### The problem
All records are to be printed again exactly as they appear.

### Entries provided

'''

Estimates, from a fitted model

# ML-estimated band-gap energy [electronvolts]; ML-estimated formation energy [eV/atom]; ML-estimated mean atomic volume [Å³ per atom]
Mn0.36Zn0.64GaN2 (Pna21): 2.41 -0.52 11.44
Ca₂SrOsS₆: 1.06 -1.5 22.1
Ce₆Si₄Se₁₇I₂Cl₄: 2.02 -1.5 27.7
K₃Al₃Ge₇Se₂₀: 2.40 -0.72 27.1
H5N4.2C1.8SeBr3: 2.85 0.03 15.12
TaCu₃S₃.₈Sc₀.₂: 2.68 -0.78 19.89
CuIn₀.₉₄Ga₀.₀₆Se₂: 1.04 -0.52 24.1
Sr₀.₉₈Ba₀.₀₂SmCuTe₃: 1.29 -1.4 29.9
Tl₂CdGeSe₄: 1.46 -0.46 27.1
K₀.₁₆Rb₁.₈₄Zn₃S₄: 3.66 -1.2 24.1
CoSbO: 0.73 -0.9 14.13
Cs₂Sr₂Ag₃Se₃F₁₅: 3.69 -2.3 17.78
Ag5As(S2Br)2: 1.92 -0.24 22.8
orthorhombic CuS₄Cl₂O₄ (Pnma, No. 62): 2.46 -0.72 19.48
Ca₀.₉₈Ba₀.₀₂Te: 3.81 -1.9 32.3
La4AlBi0.2Sb0.8S9: 2.15 -1.9 24.1
Na₂EuGeS₄: 2.55 -1.4 23.3
SrEuGeS4: 2.34 -1.7 25.0
CaAl₂S₃.₈Se₀.₂: 4.47 -1.7 22.1
Zn₀.₉₆Mn₀.₀₄Ga₂Se₄: 2.43 -0.79 24.0
Hf₃N₃.₇₆As₀.₂₄: 1.79 -1.8 11.55
LiCaCl₃: 7.71 -2.5 22.7
MnCr₂PbS₅: 0.87 -0.9 18.90
Ba₆As₂₃: 0.92 -0.62 27.8
Ge₀.₀₅Si₁.₉₅H₂O₃: 7.30 -2.0 12.73
LaGeNO₂: 3.69 -2.3 14.74
BaV₁.₈P₀.₂SeO₈: 2.36 -2.3 14.23
PRuSe: 1.10 -0.59 16.21
SiPdAs: 0.85 -0.38 16.90
hexagonal CaFeBO₃F₂ (P-62c, No. 190): 2.82 -2.9 11.35
GaN₀.₉₂O₀.₀₈: 3.19 -0.79 11.51
SbBiRh: 0.41 -0.32 22.7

'''

### Solution for this problem
Estimates, from a fitted model

# ML-estimated band-gap energy [electronvolts]; ML-estimated formation energy [eV/atom]; ML-estimated mean atomic volume [Å³ per atom]
Mn0.36Zn0.64GaN2 (Pna21): 2.41 -0.52 11.44
Ca₂SrOsS₆: 1.06 -1.5 22.1
Ce₆Si₄Se₁₇I₂Cl₄: 2.02 -1.5 27.7
K₃Al₃Ge₇Se₂₀: 2.40 -0.72 27.1
H5N4.2C1.8SeBr3: 2.85 0.03 15.12
TaCu₃S₃.₈Sc₀.₂: 2.68 -0.78 19.89
CuIn₀.₉₄Ga₀.₀₆Se₂: 1.04 -0.52 24.1
Sr₀.₉₈Ba₀.₀₂SmCuTe₃: 1.29 -1.4 29.9
Tl₂CdGeSe₄: 1.46 -0.46 27.1
K₀.₁₆Rb₁.₈₄Zn₃S₄: 3.66 -1.2 24.1
CoSbO: 0.73 -0.9 14.13
Cs₂Sr₂Ag₃Se₃F₁₅: 3.69 -2.3 17.78
Ag5As(S2Br)2: 1.92 -0.24 22.8
orthorhombic CuS₄Cl₂O₄ (Pnma, No. 62): 2.46 -0.72 19.48
Ca₀.₉₈Ba₀.₀₂Te: 3.81 -1.9 32.3
La4AlBi0.2Sb0.8S9: 2.15 -1.9 24.1
Na₂EuGeS₄: 2.55 -1.4 23.3
SrEuGeS4: 2.34 -1.7 25.0
CaAl₂S₃.₈Se₀.₂: 4.47 -1.7 22.1
Zn₀.₉₆Mn₀.₀₄Ga₂Se₄: 2.43 -0.79 24.0
Hf₃N₃.₇₆As₀.₂₄: 1.79 -1.8 11.55
LiCaCl₃: 7.71 -2.5 22.7
MnCr₂PbS₅: 0.87 -0.9 18.90
Ba₆As₂₃: 0.92 -0.62 27.8
Ge₀.₀₅Si₁.₉₅H₂O₃: 7.30 -2.0 12.73
LaGeNO₂: 3.69 -2.3 14.74
BaV₁.₈P₀.₂SeO₈: 2.36 -2.3 14.23
PRuSe: 1.10 -0.59 16.21
SiPdAs: 0.85 -0.38 16.90
hexagonal CaFeBO₃F₂ (P-62c, No. 190): 2.82 -2.9 11.35
GaN₀.₉₂O₀.₀₈: 3.19 -0.79 11.51
SbBiRh: 0.41 -0.32 22.7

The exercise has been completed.